== Activity ==
When the line containing "(harmonic average) 0.859" appears in the data below, begin copying there and stop only after the line containing "along [110], GFN1-xTB".

== Source records ==
*** Begin section ***
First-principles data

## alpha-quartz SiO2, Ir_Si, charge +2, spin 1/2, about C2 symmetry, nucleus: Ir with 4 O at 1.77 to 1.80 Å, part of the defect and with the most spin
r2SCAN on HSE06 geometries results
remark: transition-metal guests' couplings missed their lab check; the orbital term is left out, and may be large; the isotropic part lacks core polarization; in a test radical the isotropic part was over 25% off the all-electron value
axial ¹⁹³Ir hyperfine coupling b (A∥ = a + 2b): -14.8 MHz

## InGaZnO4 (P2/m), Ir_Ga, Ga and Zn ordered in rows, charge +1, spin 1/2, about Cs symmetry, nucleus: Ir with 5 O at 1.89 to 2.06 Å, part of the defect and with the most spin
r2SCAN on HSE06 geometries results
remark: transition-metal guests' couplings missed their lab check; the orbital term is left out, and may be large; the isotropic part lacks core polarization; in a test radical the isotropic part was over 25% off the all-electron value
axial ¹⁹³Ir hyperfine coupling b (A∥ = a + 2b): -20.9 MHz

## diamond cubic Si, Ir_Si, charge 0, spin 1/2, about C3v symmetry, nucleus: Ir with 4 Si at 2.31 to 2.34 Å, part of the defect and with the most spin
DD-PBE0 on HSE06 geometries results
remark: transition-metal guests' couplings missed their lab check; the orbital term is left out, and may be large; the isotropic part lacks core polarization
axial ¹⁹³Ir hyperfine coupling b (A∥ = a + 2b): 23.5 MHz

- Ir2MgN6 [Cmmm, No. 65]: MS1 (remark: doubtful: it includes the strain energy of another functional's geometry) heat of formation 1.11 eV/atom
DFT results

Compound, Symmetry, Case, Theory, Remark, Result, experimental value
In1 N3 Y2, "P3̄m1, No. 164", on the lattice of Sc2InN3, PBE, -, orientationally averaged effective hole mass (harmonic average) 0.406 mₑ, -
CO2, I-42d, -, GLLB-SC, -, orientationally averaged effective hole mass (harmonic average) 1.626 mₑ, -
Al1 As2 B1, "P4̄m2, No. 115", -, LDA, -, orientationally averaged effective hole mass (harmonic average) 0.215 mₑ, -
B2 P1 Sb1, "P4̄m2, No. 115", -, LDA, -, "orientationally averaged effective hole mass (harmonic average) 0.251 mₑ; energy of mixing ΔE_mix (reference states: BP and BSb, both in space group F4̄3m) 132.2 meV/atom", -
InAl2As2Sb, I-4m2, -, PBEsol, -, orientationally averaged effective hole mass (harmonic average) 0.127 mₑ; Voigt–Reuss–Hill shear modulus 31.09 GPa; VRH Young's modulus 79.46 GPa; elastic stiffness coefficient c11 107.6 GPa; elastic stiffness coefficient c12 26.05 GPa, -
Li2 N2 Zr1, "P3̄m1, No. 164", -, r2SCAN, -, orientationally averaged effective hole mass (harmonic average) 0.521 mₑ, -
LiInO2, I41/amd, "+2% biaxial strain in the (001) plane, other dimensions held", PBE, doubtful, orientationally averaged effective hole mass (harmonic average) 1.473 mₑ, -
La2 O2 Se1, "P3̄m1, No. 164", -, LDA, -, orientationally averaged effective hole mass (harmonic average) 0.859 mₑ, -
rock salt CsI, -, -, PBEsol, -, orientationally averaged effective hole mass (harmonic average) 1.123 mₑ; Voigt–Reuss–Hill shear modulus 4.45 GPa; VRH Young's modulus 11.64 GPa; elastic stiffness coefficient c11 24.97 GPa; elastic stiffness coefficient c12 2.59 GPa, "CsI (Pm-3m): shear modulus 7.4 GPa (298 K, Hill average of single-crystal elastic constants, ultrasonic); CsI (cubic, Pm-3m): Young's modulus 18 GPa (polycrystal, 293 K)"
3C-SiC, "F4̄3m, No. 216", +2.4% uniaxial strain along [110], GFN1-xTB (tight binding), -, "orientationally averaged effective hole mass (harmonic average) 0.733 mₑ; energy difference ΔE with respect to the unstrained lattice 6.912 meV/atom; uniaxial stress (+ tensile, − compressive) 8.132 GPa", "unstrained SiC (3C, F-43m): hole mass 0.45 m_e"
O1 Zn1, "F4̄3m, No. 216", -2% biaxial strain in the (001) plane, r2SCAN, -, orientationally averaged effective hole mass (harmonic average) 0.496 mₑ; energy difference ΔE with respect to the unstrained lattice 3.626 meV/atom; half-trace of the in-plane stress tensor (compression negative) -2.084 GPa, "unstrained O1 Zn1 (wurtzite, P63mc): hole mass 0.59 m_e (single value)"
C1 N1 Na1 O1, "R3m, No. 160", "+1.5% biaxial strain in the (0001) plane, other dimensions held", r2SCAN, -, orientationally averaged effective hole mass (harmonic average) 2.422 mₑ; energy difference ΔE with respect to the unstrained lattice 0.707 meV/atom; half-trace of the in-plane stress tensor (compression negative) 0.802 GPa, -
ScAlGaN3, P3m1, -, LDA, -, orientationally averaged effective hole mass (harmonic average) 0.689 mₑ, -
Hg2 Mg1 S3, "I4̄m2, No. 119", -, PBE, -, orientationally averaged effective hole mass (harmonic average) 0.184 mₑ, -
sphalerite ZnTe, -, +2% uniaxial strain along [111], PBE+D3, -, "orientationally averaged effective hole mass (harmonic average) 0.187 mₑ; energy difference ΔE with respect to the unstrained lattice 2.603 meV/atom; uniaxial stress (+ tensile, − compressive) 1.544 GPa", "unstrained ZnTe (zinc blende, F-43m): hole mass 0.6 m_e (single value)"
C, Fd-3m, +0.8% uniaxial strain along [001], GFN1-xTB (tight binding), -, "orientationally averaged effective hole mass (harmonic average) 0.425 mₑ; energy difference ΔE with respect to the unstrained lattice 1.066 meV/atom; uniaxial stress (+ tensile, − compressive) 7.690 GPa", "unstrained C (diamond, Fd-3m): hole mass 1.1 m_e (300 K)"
*** End section ***
== Exercise answer ==
La2 O2 Se1, "P3̄m1, No. 164", -, LDA, -, orientationally averaged effective hole mass (harmonic average) 0.859 mₑ, -
rock salt CsI, -, -, PBEsol, -, orientationally averaged effective hole mass (harmonic average) 1.123 mₑ; Voigt–Reuss–Hill shear modulus 4.45 GPa; VRH Young's modulus 11.64 GPa; elastic stiffness coefficient c11 24.97 GPa; elastic stiffness coefficient c12 2.59 GPa, "CsI (Pm-3m): shear modulus 7.4 GPa (298 K, Hill average of single-crystal elastic constants, ultrasonic); CsI (cubic, Pm-3m): Young's modulus 18 GPa (polycrystal, 293 K)"
3C-SiC, "F4̄3m, No. 216", +2.4% uniaxial strain along [110], GFN1-xTB (tight binding), -, "orientationally averaged effective hole mass (harmonic average) 0.733 mₑ; energy difference ΔE with respect to the unstrained lattice 6.912 meV/atom; uniaxial stress (+ tensile, − compressive) 8.132 GPa", "unstrained SiC (3C, F-43m): hole mass 0.45 m_e"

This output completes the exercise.